#### TASK OBJECTIVE:
Key in the whole listing below again, keeping every word as it is.

#### DATASET EXCERPTS:
Cd$_2$Sn$_2$O$_7$ (Fd-3m) / ML-r²SCAN / hole effective mass: 3.8 mₑ
Y$_3$Ni$_4$Ge$_2$ (C2/m) / ML-r²SCAN / formation energy per atom: -0.63 eV atom⁻¹
bismuth-II, La in dilute solid solution / ML-r²SCAN+rVV10 / enthalpy of solution from the pure element: -1.79 eV
Ca3Cu6SiGe2 (P63/mmc) / ML-GGA-PBEsol / room-temperature resistivity: 21.4 μΩ cm
interface between Nb(110) and LaGaO$_3$(010) (orthorhombic perovskite structure) / ML-r²SCAN+rVV10 with HSE06 band edges / electron Schottky barrier: 1.98 eV
Sc$_2$CSn (P4$_1$22) / ML-r²SCAN / estimated E$_g$: 0.00 eV
AgCuInGaTe4 (I-4), Si on Ga's site, in the growth that favours it most / ML-r²SCAN+rVV10 with HSE06 band edges (remark: further charges may be stable) / formation energy (E$_F$ = E$_g$/2): 0.64 eV
BaSnRuO$_5$ (Pbam) / ML-r²SCAN (remark: without LO-TO splitting) / highest phonon wavenumber at q = 0 (without LO–TO splitting): 710 1/cm
BaYCuSe$_3$ (Cmcm), substitutional N impurity at the Se site / ML-r²SCAN+rVV10 with HSE06 band edges (remark: further charges may be stable) / (-/0) acceptor level above the valence band: 0.17 eV
half-Heusler VFeSb(110) deposited on monoclinic Ga$_2$O$_3$(100) / ML-r²SCAN+rVV10 with HSE06 band edges / valence band step from Ga$_2$O$_3$ to VFeSb: 3.25 eV
Zr8OsC3O4 (P-1), (-111) surface / ML-r²SCAN / surface energy γ: 1.53 J m⁻²
Pt2Te3 on O-terminated diamond(111) / ML-r²SCAN / interfacial energy per unit area (γ$_{int}$): -1.34 J m⁻²
Sn3O4 (P-1) / ML-r²SCAN / estimated E$_g$: 1.85 eV
Sb$_2$Te$_2$Se (R3m), Se-on-Sb antisite defect / ML-r²SCAN+rVV10 with HSE06 band edges (remark: further charges may be stable) / (-/0) acceptor level above the valence band: 0.14 eV
Sr3As4 (Fdd2), C on As's site / ML-HSE06 (remark: further charges may be stable) / (-/0) acceptor level above the valence band: 1.00 eV
Li$_2$MgHfS$_4$ (C2/m) / ML-HSE06 / estimated E$_g$: 2.22 eV
FeTa$_3$(AsO$_4$)$_6$ (R3) / ML-HSE06 / optical dielectric constant: 3.21
FrKMn2Cl6 (P21) / ML-r²SCAN+rVV10 / hole effective mass: 10.0 mₑ
KNbO$_3$/LaGa$_x$Sc$_{1-x}$O$_3$ (x = 0.5) heterojunction, (001) orientation, at the in-plane lattice constant of La$_{0.5}$Y$_{0.5}$ScO$_3$ / an ML model of a dielectric-dependent hybrid + SOC (remark: this method failed a lab check) / valence band step from LaGa$_{0.5}$Sc$_{0.5}$O$_3$ to KNbO$_3$: 0.20 eV
a-Te$_{63}$As$_{37}$ / ML-r²SCAN+D3 (remark: a learned potential made the glass) / energy of formation (E$_{form}$): 0.12 eV atom⁻¹
RuSn$_2$ (I4/mcm) / ML-r²SCAN (remark: without LO-TO splitting) / highest phonon wavenumber at q = 0 (without LO–TO splitting): 219 1/cm
ordered Li$_3$Mg$_{0.5}$Cd$_{1.5}$SbO$_6$ (P2), substitutional In impurity at the Mg site / an ML model of the study of a defect (r²SCAN, against HSE06's band edges, with one trapped carrier's self-interaction removed) (remark: further charges may be stable) / defect formation energy at mid-gap under the most favorable growth conditions: -0.64 eV
a-Sn$_{68}$Te$_{20}$S$_7$Al$_5$ / ML-r²SCAN+rVV10 (remark: a learned potential made the glass) / density (d): 5.64 g/cm3
CuZn2BSe4 (Ibam) / ML-HSE06 / estimated E$_g$: 2.07 eV
Pd (Fm-3m), dilute Si solute / ML-r²SCAN / enthalpy of solution from the pure element: -1.83 eV
Zr2Co3In (C2/m), (31-2) surface / ML-r²SCAN / surface energy γ: 1.77 J m⁻²
cubic Ba$_3$SnO(111) grown on rock-salt MgO(100) / ML-r²SCAN+rVV10 (remark: this method failed a lab check) / ideal work of separation (W$_{sep}$): 0.55 J m⁻²
WCS5 (C2/c) / ML-r²SCAN / bulk modulus B$_0$: 13.1 GPa
ScSi/ZnO(0001) contact / ML-r²SCAN with HSE06 band edges (remark: this method failed a lab check) / electron Schottky barrier: -0.59 eV
film of a-Y$_{0.6}$La$_{0.4}$O$_{1.5}$ on SiGe / ML-r²SCAN with hybrid band edges (remark: a learned potential made the glass; this method failed a lab check) / conduction band discontinuity (barrier for electrons): 2.07 eV
La8In2Al (Immm) / ML-r²SCAN / estimated E$_g$: 0.00 eV
SrBiSe$_2$F (P4/nmm), neutral Sr vacancy, Sr-rich limit / ML-r²SCAN+rVV10 / energy of formation: 7.86 eV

#### SOLUTION TO THIS TASK:
Cd$_2$Sn$_2$O$_7$ (Fd-3m) / ML-r²SCAN / hole effective mass: 3.8 mₑ
Y$_3$Ni$_4$Ge$_2$ (C2/m) / ML-r²SCAN / formation energy per atom: -0.63 eV atom⁻¹
bismuth-II, La in dilute solid solution / ML-r²SCAN+rVV10 / enthalpy of solution from the pure element: -1.79 eV
Ca3Cu6SiGe2 (P63/mmc) / ML-GGA-PBEsol / room-temperature resistivity: 21.4 μΩ cm
interface between Nb(110) and LaGaO$_3$(010) (orthorhombic perovskite structure) / ML-r²SCAN+rVV10 with HSE06 band edges / electron Schottky barrier: 1.98 eV
Sc$_2$CSn (P4$_1$22) / ML-r²SCAN / estimated E$_g$: 0.00 eV
AgCuInGaTe4 (I-4), Si on Ga's site, in the growth that favours it most / ML-r²SCAN+rVV10 with HSE06 band edges (remark: further charges may be stable) / formation energy (E$_F$ = E$_g$/2): 0.64 eV
BaSnRuO$_5$ (Pbam) / ML-r²SCAN (remark: without LO-TO splitting) / highest phonon wavenumber at q = 0 (without LO–TO splitting): 710 1/cm
BaYCuSe$_3$ (Cmcm), substitutional N impurity at the Se site / ML-r²SCAN+rVV10 with HSE06 band edges (remark: further charges may be stable) / (-/0) acceptor level above the valence band: 0.17 eV
half-Heusler VFeSb(110) deposited on monoclinic Ga$_2$O$_3$(100) / ML-r²SCAN+rVV10 with HSE06 band edges / valence band step from Ga$_2$O$_3$ to VFeSb: 3.25 eV
Zr8OsC3O4 (P-1), (-111) surface / ML-r²SCAN / surface energy γ: 1.53 J m⁻²
Pt2Te3 on O-terminated diamond(111) / ML-r²SCAN / interfacial energy per unit area (γ$_{int}$): -1.34 J m⁻²
Sn3O4 (P-1) / ML-r²SCAN / estimated E$_g$: 1.85 eV
Sb$_2$Te$_2$Se (R3m), Se-on-Sb antisite defect / ML-r²SCAN+rVV10 with HSE06 band edges (remark: further charges may be stable) / (-/0) acceptor level above the valence band: 0.14 eV
Sr3As4 (Fdd2), C on As's site / ML-HSE06 (remark: further charges may be stable) / (-/0) acceptor level above the valence band: 1.00 eV
Li$_2$MgHfS$_4$ (C2/m) / ML-HSE06 / estimated E$_g$: 2.22 eV
FeTa$_3$(AsO$_4$)$_6$ (R3) / ML-HSE06 / optical dielectric constant: 3.21
FrKMn2Cl6 (P21) / ML-r²SCAN+rVV10 / hole effective mass: 10.0 mₑ
KNbO$_3$/LaGa$_x$Sc$_{1-x}$O$_3$ (x = 0.5) heterojunction, (001) orientation, at the in-plane lattice constant of La$_{0.5}$Y$_{0.5}$ScO$_3$ / an ML model of a dielectric-dependent hybrid + SOC (remark: this method failed a lab check) / valence band step from LaGa$_{0.5}$Sc$_{0.5}$O$_3$ to KNbO$_3$: 0.20 eV
a-Te$_{63}$As$_{37}$ / ML-r²SCAN+D3 (remark: a learned potential made the glass) / energy of formation (E$_{form}$): 0.12 eV atom⁻¹
RuSn$_2$ (I4/mcm) / ML-r²SCAN (remark: without LO-TO splitting) / highest phonon wavenumber at q = 0 (without LO–TO splitting): 219 1/cm
ordered Li$_3$Mg$_{0.5}$Cd$_{1.5}$SbO$_6$ (P2), substitutional In impurity at the Mg site / an ML model of the study of a defect (r²SCAN, against HSE06's band edges, with one trapped carrier's self-interaction removed) (remark: further charges may be stable) / defect formation energy at mid-gap under the most favorable growth conditions: -0.64 eV
a-Sn$_{68}$Te$_{20}$S$_7$Al$_5$ / ML-r²SCAN+rVV10 (remark: a learned potential made the glass) / density (d): 5.64 g/cm3
CuZn2BSe4 (Ibam) / ML-HSE06 / estimated E$_g$: 2.07 eV
Pd (Fm-3m), dilute Si solute / ML-r²SCAN / enthalpy of solution from the pure element: -1.83 eV
Zr2Co3In (C2/m), (31-2) surface / ML-r²SCAN / surface energy γ: 1.77 J m⁻²
cubic Ba$_3$SnO(111) grown on rock-salt MgO(100) / ML-r²SCAN+rVV10 (remark: this method failed a lab check) / ideal work of separation (W$_{sep}$): 0.55 J m⁻²
WCS5 (C2/c) / ML-r²SCAN / bulk modulus B$_0$: 13.1 GPa
ScSi/ZnO(0001) contact / ML-r²SCAN with HSE06 band edges (remark: this method failed a lab check) / electron Schottky barrier: -0.59 eV
film of a-Y$_{0.6}$La$_{0.4}$O$_{1.5}$ on SiGe / ML-r²SCAN with hybrid band edges (remark: a learned potential made the glass; this method failed a lab check) / conduction band discontinuity (barrier for electrons): 2.07 eV
La8In2Al (Immm) / ML-r²SCAN / estimated E$_g$: 0.00 eV
SrBiSe$_2$F (P4/nmm), neutral Sr vacancy, Sr-rich limit / ML-r²SCAN+rVV10 / energy of formation: 7.86 eV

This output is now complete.